Each line of the data holding "relative" should be found and copied.

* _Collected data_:
◆ ◆ ◆ ◆ ◆

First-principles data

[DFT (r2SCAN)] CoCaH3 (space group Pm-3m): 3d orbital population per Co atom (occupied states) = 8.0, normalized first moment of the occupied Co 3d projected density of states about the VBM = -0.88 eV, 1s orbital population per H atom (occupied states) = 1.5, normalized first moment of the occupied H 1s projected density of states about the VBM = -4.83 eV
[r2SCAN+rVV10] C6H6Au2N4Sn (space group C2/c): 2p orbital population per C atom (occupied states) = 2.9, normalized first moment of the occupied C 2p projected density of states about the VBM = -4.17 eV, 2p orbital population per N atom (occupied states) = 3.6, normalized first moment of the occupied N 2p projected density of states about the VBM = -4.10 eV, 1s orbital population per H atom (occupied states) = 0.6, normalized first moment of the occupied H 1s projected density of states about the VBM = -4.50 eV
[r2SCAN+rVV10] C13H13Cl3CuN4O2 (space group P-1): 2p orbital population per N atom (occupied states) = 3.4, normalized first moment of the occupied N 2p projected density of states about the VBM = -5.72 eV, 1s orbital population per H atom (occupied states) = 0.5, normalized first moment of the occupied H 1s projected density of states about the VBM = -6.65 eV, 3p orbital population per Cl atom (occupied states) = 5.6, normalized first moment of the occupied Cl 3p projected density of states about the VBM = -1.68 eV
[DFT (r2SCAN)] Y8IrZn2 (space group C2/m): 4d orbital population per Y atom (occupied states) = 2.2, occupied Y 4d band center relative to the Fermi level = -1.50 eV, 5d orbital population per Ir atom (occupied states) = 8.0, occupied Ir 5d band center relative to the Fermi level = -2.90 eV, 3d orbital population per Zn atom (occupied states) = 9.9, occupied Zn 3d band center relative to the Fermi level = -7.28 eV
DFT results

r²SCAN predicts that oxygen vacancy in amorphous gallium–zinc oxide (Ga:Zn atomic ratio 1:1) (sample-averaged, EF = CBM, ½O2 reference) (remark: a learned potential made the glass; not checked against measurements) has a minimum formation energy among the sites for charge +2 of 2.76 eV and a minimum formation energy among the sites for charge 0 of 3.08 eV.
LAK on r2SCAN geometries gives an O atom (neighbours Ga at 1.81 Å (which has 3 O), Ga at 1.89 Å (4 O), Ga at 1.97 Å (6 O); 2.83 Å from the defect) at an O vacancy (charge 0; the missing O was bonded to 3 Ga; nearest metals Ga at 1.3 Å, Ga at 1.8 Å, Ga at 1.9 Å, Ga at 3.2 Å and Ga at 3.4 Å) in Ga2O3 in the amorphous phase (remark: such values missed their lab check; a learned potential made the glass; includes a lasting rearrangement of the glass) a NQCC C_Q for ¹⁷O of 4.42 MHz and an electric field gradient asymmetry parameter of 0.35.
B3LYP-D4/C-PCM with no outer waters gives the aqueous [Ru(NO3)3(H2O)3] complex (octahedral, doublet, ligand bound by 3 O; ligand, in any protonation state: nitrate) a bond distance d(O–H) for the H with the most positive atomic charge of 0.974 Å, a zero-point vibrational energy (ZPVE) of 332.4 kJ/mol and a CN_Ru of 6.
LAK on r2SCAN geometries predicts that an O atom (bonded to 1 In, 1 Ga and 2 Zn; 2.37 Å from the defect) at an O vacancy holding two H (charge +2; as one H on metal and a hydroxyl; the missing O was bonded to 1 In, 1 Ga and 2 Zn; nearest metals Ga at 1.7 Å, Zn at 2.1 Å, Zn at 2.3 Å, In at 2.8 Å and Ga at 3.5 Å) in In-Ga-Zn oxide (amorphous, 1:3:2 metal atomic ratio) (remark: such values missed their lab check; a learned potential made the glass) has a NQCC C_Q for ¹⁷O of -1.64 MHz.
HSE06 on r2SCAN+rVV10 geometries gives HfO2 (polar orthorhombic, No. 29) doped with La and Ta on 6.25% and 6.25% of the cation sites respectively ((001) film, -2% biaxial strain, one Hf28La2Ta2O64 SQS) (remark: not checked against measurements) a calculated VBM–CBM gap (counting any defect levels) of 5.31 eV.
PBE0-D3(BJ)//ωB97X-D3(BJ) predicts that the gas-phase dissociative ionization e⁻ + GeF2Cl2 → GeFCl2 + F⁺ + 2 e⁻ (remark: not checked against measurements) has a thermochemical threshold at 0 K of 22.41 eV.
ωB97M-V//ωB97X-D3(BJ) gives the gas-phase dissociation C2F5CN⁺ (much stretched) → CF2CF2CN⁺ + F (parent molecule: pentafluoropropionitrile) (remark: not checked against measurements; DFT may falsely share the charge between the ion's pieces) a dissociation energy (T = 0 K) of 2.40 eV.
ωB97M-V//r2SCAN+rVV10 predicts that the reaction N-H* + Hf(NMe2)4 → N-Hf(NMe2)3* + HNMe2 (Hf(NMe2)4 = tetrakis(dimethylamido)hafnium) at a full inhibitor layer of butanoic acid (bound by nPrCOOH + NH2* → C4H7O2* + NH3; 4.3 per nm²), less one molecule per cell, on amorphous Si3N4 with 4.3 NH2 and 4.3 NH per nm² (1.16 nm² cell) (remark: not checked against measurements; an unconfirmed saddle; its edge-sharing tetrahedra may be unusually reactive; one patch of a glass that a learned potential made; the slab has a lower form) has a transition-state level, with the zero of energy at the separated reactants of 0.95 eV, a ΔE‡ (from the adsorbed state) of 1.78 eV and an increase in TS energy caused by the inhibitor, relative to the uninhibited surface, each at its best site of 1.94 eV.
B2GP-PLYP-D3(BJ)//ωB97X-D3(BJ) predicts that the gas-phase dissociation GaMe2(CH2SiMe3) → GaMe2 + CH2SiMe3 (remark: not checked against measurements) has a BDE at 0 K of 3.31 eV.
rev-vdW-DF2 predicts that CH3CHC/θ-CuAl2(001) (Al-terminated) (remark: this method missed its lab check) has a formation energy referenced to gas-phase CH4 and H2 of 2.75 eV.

◆ ◆ ◆ ◆ ◆

* _EXERCISE SOLUTION_:
[DFT (r2SCAN)] Y8IrZn2 (space group C2/m): 4d orbital population per Y atom (occupied states) = 2.2, occupied Y 4d band center relative to the Fermi level = -1.50 eV, 5d orbital population per Ir atom (occupied states) = 8.0, occupied Ir 5d band center relative to the Fermi level = -2.90 eV, 3d orbital population per Zn atom (occupied states) = 9.9, occupied Zn 3d band center relative to the Fermi level = -7.28 eV
ωB97M-V//r2SCAN+rVV10 predicts that the reaction N-H* + Hf(NMe2)4 → N-Hf(NMe2)3* + HNMe2 (Hf(NMe2)4 = tetrakis(dimethylamido)hafnium) at a full inhibitor layer of butanoic acid (bound by nPrCOOH + NH2* → C4H7O2* + NH3; 4.3 per nm²), less one molecule per cell, on amorphous Si3N4 with 4.3 NH2 and 4.3 NH per nm² (1.16 nm² cell) (remark: not checked against measurements; an unconfirmed saddle; its edge-sharing tetrahedra may be unusually reactive; one patch of a glass that a learned potential made; the slab has a lower form) has a transition-state level, with the zero of energy at the separated reactants of 0.95 eV, a ΔE‡ (from the adsorbed state) of 1.78 eV and an increase in TS energy caused by the inhibitor, relative to the uninhibited surface, each at its best site of 1.94 eV.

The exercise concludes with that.